» Work instructions: Go line by line through the data below, counting each one that has "parent", and give the final count only.

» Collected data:
DFT results

gas-phase dissociative ionization e⁻ + InHEt → InH + C2H5⁺ + 2 e⁻; ωB97M-V//ωB97X-D3(BJ) (remark: not checked against measurements); 0 K thermochemical threshold energy: 8.92 eV
gas-phase dissociative ionization e⁻ + Ga(OEt) → Ga + OEt⁺ (rearranged) + 2 e⁻; PBE0-D3(BJ)//ωB97X-D3(BJ) (remark: not checked against measurements); 0 K thermochemical threshold energy: 10.27 eV
gas-phase negative ion formation via e⁻ + CHF2Br → CHF2⁻ + Br; B2GP-PLYP-D3(BJ)//ωB97X-D3(BJ) (remark: not checked against measurements); 0 K thermochemical threshold energy: 2.24 eV
electron-induced dipolar dissociation of gaseous Al(SiH3)3 into Al(SiH3)2⁺ and SiH3⁻; CCSD(T)//ωB97X-D3(BJ) (remark: not checked against measurements); 0 K thermochemical threshold energy: 7.86 eV
the gas-phase dissociative ionization e⁻ + Se(NH2)2 → Se(NH2) + NH2⁺ + 2 e⁻; B2GP-PLYP-D3(BJ)//ωB97X-D3(BJ) (remark: not checked against measurements); 0 K thermochemical threshold energy: 13.32 eV
H⁺ fragment ion production via e⁻ + HNO3 → NO3 + H⁺ + 2e⁻ in the gas phase, parent molecule: nitric acid; B2GP-PLYP-D3(BJ)//ωB97X-D3(BJ) (remark: this method's mean absolute error is over its lab check's limit); 0 K thermochemical threshold energy: 17.88 eV
gas-phase dissociative electron attachment e⁻ + AsMe2(SMe) → AsMe(SMe)⁻ + CH3; r²SCAN-D4//ωB97X-D3(BJ) (remark: not checked against measurements); 0 K thermochemical threshold energy: 1.27 eV
the gas-phase dissociative ionization e⁻ + AlMe2F → AlMe2⁺ + F + 2 e⁻; r²SCAN-D4//ωB97X-D3(BJ) (remark: not checked against measurements); 0 K thermochemical threshold energy: 13.05 eV
gas-phase dissociative ionization e⁻ + Hf(EtCp)(NMe2)2 → Hf(NMe2)2⁺ + EtCp + 2 e⁻; B2GP-PLYP-D3(BJ)//ωB97X-D3(BJ) (remark: not checked against measurements); 0 K thermochemical threshold energy: 10.05 eV
gas-phase dissociative ionization e⁻ + ZnMe(OtBu) → ZnMe⁺ + OtBu + 2 e⁻; PBE0-D3(BJ)//ωB97X-D3(BJ) (remark: not checked against measurements); 0 K thermochemical threshold energy: 10.95 eV
gas-phase dissociative electron attachment e⁻ + WCp → W + Cp⁻; r²SCAN-D4//ωB97X-D3(BJ) (remark: not checked against measurements; a ground state's spin is unsure; a structure keeps a stray imaginary mode); 0 K thermochemical threshold energy: 1.49 eV
gas-phase ion-pair dissociation e⁻ + WOS → WS⁺ + O⁻ + e⁻; PBE0-D3(BJ)//ωB97X-D3(BJ) (remark: not checked against measurements; a ground state's spin is unsure); 0 K thermochemical threshold energy: 12.96 eV
gas-phase ion-pair formation e⁻ + BH3(PMe3) → BH2(PMe3)⁺ + H⁻ + e⁻; ωB97M-V//ωB97X-D3(BJ) (remark: not checked against measurements); 0 K thermochemical threshold energy: 8.97 eV
gas-phase dissociative electron attachment e⁻ + AlMe2(OEt) → AlMe(OEt)⁻ + CH3; CCSD(T)//ωB97X-D3(BJ) (remark: not checked against measurements); 0 K thermochemical threshold energy: 2.34 eV
dissociative attachment process e + WFCl2 → F⁻ + WCl2 in the gas phase; r²SCAN-D4//ωB97X-D3(BJ) (remark: not checked against measurements; a ground state's spin is unsure); 0 K thermochemical threshold energy: 2.52 eV
electron ionization of gaseous MnBr with loss of a neutral bromine atom to leave Mn⁺ + 2e⁻; CCSD(T)//ωB97X-D3(BJ) (remark: not checked against measurements; includes a large, rough spin-orbit shift); 0 K thermochemical threshold energy: 10.27 eV
the gas-phase dissociative ionization e⁻ + SiI(NMe2)2 → SiI(NMe2)⁺ + NMe2 + 2 e⁻; r²SCAN-D4//ωB97X-D3(BJ) (remark: not checked against measurements); 0 K thermochemical threshold energy: 10.02 eV
dissociative attachment process e + TaHF3 → H⁻ + TaF3 in the gas phase; ωB97M-V//ωB97X-D3(BJ) (remark: not checked against measurements); 0 K thermochemical threshold energy: 1.80 eV
the gas-phase dissociative electron attachment e⁻ + GeMe3Br → GeMe2Br⁻ + CH3; ωB97M-V//ωB97X-D3(BJ) (remark: not checked against measurements); 0 K thermochemical threshold energy: 1.24 eV
dissociative attachment process e + GeF2Cl2 → F⁻ + GeFCl2 in the gas phase; B2GP-PLYP-D3(BJ)//ωB97X-D3(BJ) (remark: not checked against measurements); 0 K thermochemical threshold energy: 1.81 eV
gas-phase ion-pair formation e⁻ + ZnMe(iBu) → ZnMe⁻ + iBu⁺ (rearranged) + e⁻; ωB97M-V//ωB97X-D3(BJ) (remark: not checked against measurements); 0 K thermochemical threshold energy: 8.54 eV
gas-phase negative ion formation via e⁻ + SiHFBr2 → SiHBr2⁻ + F; PBE0-D3(BJ)//ωB97X-D3(BJ) (remark: not checked against measurements); 0 K thermochemical threshold energy: 3.79 eV
the gas-phase dissociative ionization e⁻ + AsH2(OEt) → AsH(OEt)⁺ + H + 2 e⁻; CCSD(T)//ωB97X-D3(BJ) (remark: not checked against measurements); 0 K thermochemical threshold energy: 10.75 eV
gas-phase negative ion formation via e⁻ + HfO(OH) → Hf(OH)⁻ + O; B2GP-PLYP-D3(BJ)//ωB97X-D3(BJ) (remark: not checked against measurements); 0 K thermochemical threshold energy: 7.61 eV
the gas-phase dissociative ionization e⁻ + B(SiCl3)Cl2 → BCl2 + SiCl3⁺ + 2 e⁻; PBE0-D3(BJ)//ωB97X-D3(BJ) (remark: not checked against measurements); 0 K thermochemical threshold energy: 11.55 eV
gas-phase dissociative electron attachment e⁻ + toluene → Ph⁻ + CH3; r²SCAN-D4//ωB97X-D3(BJ) (remark: not checked against measurements); 0 K thermochemical threshold energy: 3.16 eV
reaction CoF(CO)(g) + e⁻ → CoF(g) + CO⁺(g) + 2e⁻; CCSD(T)//ωB97X-D3(BJ) (remark: not checked against measurements; a ground state's spin is unsure); 0 K thermochemical threshold energy: 16.07 eV
gas-phase dissociative electron attachment e⁻ + Rh(hfac)(C2H4)2 → Rh(hfac)(C2H4)⁻ + C2H4, hfac: hexafluoroacetylacetonato; ωB97M-V//ωB97X-D3(BJ) (remark: not checked against measurements); 0 K thermochemical threshold energy: -0.15 eV
dissociative electron ionisation of an isolated OsH molecule (products: Os, H⁺, 2 e⁻); r²SCAN-D4//ωB97X-D3(BJ) (remark: not checked against measurements); 0 K thermochemical threshold energy: 16.38 eV
gas-phase dissociative electron attachment e⁻ + Co(MeCp)2 → Co(MeCp)⁻ + MeCp; ωB97M-V//ωB97X-D3(BJ) (remark: not checked against measurements); 0 K thermochemical threshold energy: 2.96 eV
gas-phase dissociative electron attachment e⁻ + 1,4-C6H4F2 → C6H4F⁻ (SMILES Fc1cc[c]cc1) + F, parent molecule: 1,4-difluorobenzene; ωB97M-V//ωB97X-D3(BJ) (remark: not checked against measurements); 0 K thermochemical threshold energy: 4.17 eV
gas-phase ion-pair dissociation e⁻ + BaH2 → BaH⁺ + H⁻ + e⁻; r²SCAN-D4//ωB97X-D3(BJ) (remark: not checked against measurements); 0 K thermochemical threshold energy: 6.46 eV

» Response to the exercise: 2